> [What you should do]:
Will you transcribe the entries that follow, exactly and in full?

(Saved data entries)
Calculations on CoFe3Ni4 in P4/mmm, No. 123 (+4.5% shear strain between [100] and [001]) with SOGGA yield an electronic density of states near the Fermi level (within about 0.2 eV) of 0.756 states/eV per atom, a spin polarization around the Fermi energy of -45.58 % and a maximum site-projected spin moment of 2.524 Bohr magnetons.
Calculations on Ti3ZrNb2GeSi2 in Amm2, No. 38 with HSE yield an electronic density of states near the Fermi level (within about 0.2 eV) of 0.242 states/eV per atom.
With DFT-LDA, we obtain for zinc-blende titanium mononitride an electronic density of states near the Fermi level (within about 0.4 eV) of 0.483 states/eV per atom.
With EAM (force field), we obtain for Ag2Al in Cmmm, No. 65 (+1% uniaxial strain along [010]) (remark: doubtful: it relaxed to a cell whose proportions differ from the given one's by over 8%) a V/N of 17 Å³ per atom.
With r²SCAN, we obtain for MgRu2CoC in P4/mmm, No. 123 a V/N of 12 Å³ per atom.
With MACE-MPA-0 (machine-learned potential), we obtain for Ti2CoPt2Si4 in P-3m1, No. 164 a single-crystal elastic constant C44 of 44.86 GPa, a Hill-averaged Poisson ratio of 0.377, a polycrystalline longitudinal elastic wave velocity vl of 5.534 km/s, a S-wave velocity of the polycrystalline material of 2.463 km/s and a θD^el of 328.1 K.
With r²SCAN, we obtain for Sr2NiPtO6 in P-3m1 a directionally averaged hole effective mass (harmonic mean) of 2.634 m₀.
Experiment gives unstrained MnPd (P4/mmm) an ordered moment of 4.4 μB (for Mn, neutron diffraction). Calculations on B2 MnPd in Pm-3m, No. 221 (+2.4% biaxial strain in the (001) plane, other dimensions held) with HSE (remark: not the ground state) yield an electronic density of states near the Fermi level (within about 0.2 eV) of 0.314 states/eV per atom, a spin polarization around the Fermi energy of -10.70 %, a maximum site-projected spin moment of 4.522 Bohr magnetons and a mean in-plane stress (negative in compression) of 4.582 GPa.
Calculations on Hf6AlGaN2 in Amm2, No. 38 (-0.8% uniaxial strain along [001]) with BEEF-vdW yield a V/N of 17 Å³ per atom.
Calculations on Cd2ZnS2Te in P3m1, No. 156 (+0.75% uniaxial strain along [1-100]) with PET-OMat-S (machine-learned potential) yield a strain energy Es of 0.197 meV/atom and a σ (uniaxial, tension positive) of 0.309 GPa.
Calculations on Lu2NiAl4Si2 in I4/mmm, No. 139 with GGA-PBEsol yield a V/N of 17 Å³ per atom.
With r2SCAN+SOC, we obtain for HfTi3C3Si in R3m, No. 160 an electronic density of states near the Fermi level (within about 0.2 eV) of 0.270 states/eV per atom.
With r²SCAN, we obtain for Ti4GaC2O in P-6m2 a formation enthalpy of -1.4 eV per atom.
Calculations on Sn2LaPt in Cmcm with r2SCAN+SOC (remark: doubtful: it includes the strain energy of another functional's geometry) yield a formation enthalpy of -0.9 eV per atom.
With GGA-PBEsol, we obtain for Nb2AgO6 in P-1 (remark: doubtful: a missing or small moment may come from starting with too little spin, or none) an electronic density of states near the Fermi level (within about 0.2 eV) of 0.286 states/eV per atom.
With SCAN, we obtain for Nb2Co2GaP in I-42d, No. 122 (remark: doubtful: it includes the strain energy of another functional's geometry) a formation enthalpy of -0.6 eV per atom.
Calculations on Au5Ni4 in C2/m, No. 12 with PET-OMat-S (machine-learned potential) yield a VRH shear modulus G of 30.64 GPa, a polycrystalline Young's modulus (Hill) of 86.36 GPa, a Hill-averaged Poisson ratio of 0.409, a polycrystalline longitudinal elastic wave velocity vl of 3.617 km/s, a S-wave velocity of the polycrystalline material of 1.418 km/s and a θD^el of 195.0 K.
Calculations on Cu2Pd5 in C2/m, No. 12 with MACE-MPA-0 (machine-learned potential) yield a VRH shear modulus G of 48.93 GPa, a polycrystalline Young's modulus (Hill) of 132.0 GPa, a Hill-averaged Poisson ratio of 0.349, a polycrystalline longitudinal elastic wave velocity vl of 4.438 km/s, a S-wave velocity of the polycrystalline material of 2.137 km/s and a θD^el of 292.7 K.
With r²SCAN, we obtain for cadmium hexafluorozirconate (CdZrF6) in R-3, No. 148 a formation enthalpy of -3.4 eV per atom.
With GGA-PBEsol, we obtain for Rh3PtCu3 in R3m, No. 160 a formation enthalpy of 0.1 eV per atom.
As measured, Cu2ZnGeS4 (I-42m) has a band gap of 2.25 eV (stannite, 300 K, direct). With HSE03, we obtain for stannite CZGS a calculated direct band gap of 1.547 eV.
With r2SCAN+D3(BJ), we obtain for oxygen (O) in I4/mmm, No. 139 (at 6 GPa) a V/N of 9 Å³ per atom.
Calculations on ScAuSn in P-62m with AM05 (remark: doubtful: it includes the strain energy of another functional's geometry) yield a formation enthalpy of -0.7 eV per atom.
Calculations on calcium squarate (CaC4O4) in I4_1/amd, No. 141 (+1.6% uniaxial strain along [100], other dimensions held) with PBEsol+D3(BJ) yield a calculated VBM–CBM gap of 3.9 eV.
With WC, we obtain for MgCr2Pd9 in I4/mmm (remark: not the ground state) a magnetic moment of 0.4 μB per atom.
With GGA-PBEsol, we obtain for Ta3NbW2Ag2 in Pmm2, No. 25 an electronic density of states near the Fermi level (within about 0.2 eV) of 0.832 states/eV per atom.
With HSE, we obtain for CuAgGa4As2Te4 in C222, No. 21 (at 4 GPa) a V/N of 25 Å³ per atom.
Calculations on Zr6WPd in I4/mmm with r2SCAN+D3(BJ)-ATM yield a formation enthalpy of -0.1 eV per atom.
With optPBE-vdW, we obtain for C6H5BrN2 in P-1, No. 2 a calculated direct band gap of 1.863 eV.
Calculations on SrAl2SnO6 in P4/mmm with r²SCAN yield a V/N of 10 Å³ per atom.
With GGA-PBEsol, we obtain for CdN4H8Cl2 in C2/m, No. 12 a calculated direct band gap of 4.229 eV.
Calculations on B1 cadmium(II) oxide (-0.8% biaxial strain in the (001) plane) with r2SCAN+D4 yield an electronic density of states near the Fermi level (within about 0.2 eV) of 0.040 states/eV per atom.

> [Expected output]:
Calculations on CoFe3Ni4 in P4/mmm, No. 123 (+4.5% shear strain between [100] and [001]) with SOGGA yield an electronic density of states near the Fermi level (within about 0.2 eV) of 0.756 states/eV per atom, a spin polarization around the Fermi energy of -45.58 % and a maximum site-projected spin moment of 2.524 Bohr magnetons.
Calculations on Ti3ZrNb2GeSi2 in Amm2, No. 38 with HSE yield an electronic density of states near the Fermi level (within about 0.2 eV) of 0.242 states/eV per atom.
With DFT-LDA, we obtain for zinc-blende titanium mononitride an electronic density of states near the Fermi level (within about 0.4 eV) of 0.483 states/eV per atom.
With EAM (force field), we obtain for Ag2Al in Cmmm, No. 65 (+1% uniaxial strain along [010]) (remark: doubtful: it relaxed to a cell whose proportions differ from the given one's by over 8%) a V/N of 17 Å³ per atom.
With r²SCAN, we obtain for MgRu2CoC in P4/mmm, No. 123 a V/N of 12 Å³ per atom.
With MACE-MPA-0 (machine-learned potential), we obtain for Ti2CoPt2Si4 in P-3m1, No. 164 a single-crystal elastic constant C44 of 44.86 GPa, a Hill-averaged Poisson ratio of 0.377, a polycrystalline longitudinal elastic wave velocity vl of 5.534 km/s, a S-wave velocity of the polycrystalline material of 2.463 km/s and a θD^el of 328.1 K.
With r²SCAN, we obtain for Sr2NiPtO6 in P-3m1 a directionally averaged hole effective mass (harmonic mean) of 2.634 m₀.
Experiment gives unstrained MnPd (P4/mmm) an ordered moment of 4.4 μB (for Mn, neutron diffraction). Calculations on B2 MnPd in Pm-3m, No. 221 (+2.4% biaxial strain in the (001) plane, other dimensions held) with HSE (remark: not the ground state) yield an electronic density of states near the Fermi level (within about 0.2 eV) of 0.314 states/eV per atom, a spin polarization around the Fermi energy of -10.70 %, a maximum site-projected spin moment of 4.522 Bohr magnetons and a mean in-plane stress (negative in compression) of 4.582 GPa.
Calculations on Hf6AlGaN2 in Amm2, No. 38 (-0.8% uniaxial strain along [001]) with BEEF-vdW yield a V/N of 17 Å³ per atom.
Calculations on Cd2ZnS2Te in P3m1, No. 156 (+0.75% uniaxial strain along [1-100]) with PET-OMat-S (machine-learned potential) yield a strain energy Es of 0.197 meV/atom and a σ (uniaxial, tension positive) of 0.309 GPa.
Calculations on Lu2NiAl4Si2 in I4/mmm, No. 139 with GGA-PBEsol yield a V/N of 17 Å³ per atom.
With r2SCAN+SOC, we obtain for HfTi3C3Si in R3m, No. 160 an electronic density of states near the Fermi level (within about 0.2 eV) of 0.270 states/eV per atom.
With r²SCAN, we obtain for Ti4GaC2O in P-6m2 a formation enthalpy of -1.4 eV per atom.
Calculations on Sn2LaPt in Cmcm with r2SCAN+SOC (remark: doubtful: it includes the strain energy of another functional's geometry) yield a formation enthalpy of -0.9 eV per atom.
With GGA-PBEsol, we obtain for Nb2AgO6 in P-1 (remark: doubtful: a missing or small moment may come from starting with too little spin, or none) an electronic density of states near the Fermi level (within about 0.2 eV) of 0.286 states/eV per atom.
With SCAN, we obtain for Nb2Co2GaP in I-42d, No. 122 (remark: doubtful: it includes the strain energy of another functional's geometry) a formation enthalpy of -0.6 eV per atom.
Calculations on Au5Ni4 in C2/m, No. 12 with PET-OMat-S (machine-learned potential) yield a VRH shear modulus G of 30.64 GPa, a polycrystalline Young's modulus (Hill) of 86.36 GPa, a Hill-averaged Poisson ratio of 0.409, a polycrystalline longitudinal elastic wave velocity vl of 3.617 km/s, a S-wave velocity of the polycrystalline material of 1.418 km/s and a θD^el of 195.0 K.
Calculations on Cu2Pd5 in C2/m, No. 12 with MACE-MPA-0 (machine-learned potential) yield a VRH shear modulus G of 48.93 GPa, a polycrystalline Young's modulus (Hill) of 132.0 GPa, a Hill-averaged Poisson ratio of 0.349, a polycrystalline longitudinal elastic wave velocity vl of 4.438 km/s, a S-wave velocity of the polycrystalline material of 2.137 km/s and a θD^el of 292.7 K.
With r²SCAN, we obtain for cadmium hexafluorozirconate (CdZrF6) in R-3, No. 148 a formation enthalpy of -3.4 eV per atom.
With GGA-PBEsol, we obtain for Rh3PtCu3 in R3m, No. 160 a formation enthalpy of 0.1 eV per atom.
As measured, Cu2ZnGeS4 (I-42m) has a band gap of 2.25 eV (stannite, 300 K, direct). With HSE03, we obtain for stannite CZGS a calculated direct band gap of 1.547 eV.
With r2SCAN+D3(BJ), we obtain for oxygen (O) in I4/mmm, No. 139 (at 6 GPa) a V/N of 9 Å³ per atom.
Calculations on ScAuSn in P-62m with AM05 (remark: doubtful: it includes the strain energy of another functional's geometry) yield a formation enthalpy of -0.7 eV per atom.
Calculations on calcium squarate (CaC4O4) in I4_1/amd, No. 141 (+1.6% uniaxial strain along [100], other dimensions held) with PBEsol+D3(BJ) yield a calculated VBM–CBM gap of 3.9 eV.
With WC, we obtain for MgCr2Pd9 in I4/mmm (remark: not the ground state) a magnetic moment of 0.4 μB per atom.
With GGA-PBEsol, we obtain for Ta3NbW2Ag2 in Pmm2, No. 25 an electronic density of states near the Fermi level (within about 0.2 eV) of 0.832 states/eV per atom.
With HSE, we obtain for CuAgGa4As2Te4 in C222, No. 21 (at 4 GPa) a V/N of 25 Å³ per atom.
Calculations on Zr6WPd in I4/mmm with r2SCAN+D3(BJ)-ATM yield a formation enthalpy of -0.1 eV per atom.
With optPBE-vdW, we obtain for C6H5BrN2 in P-1, No. 2 a calculated direct band gap of 1.863 eV.
Calculations on SrAl2SnO6 in P4/mmm with r²SCAN yield a V/N of 10 Å³ per atom.
With GGA-PBEsol, we obtain for CdN4H8Cl2 in C2/m, No. 12 a calculated direct band gap of 4.229 eV.
Calculations on B1 cadmium(II) oxide (-0.8% biaxial strain in the (001) plane) with r2SCAN+D4 yield an electronic density of states near the Fermi level (within about 0.2 eV) of 0.040 states/eV per atom.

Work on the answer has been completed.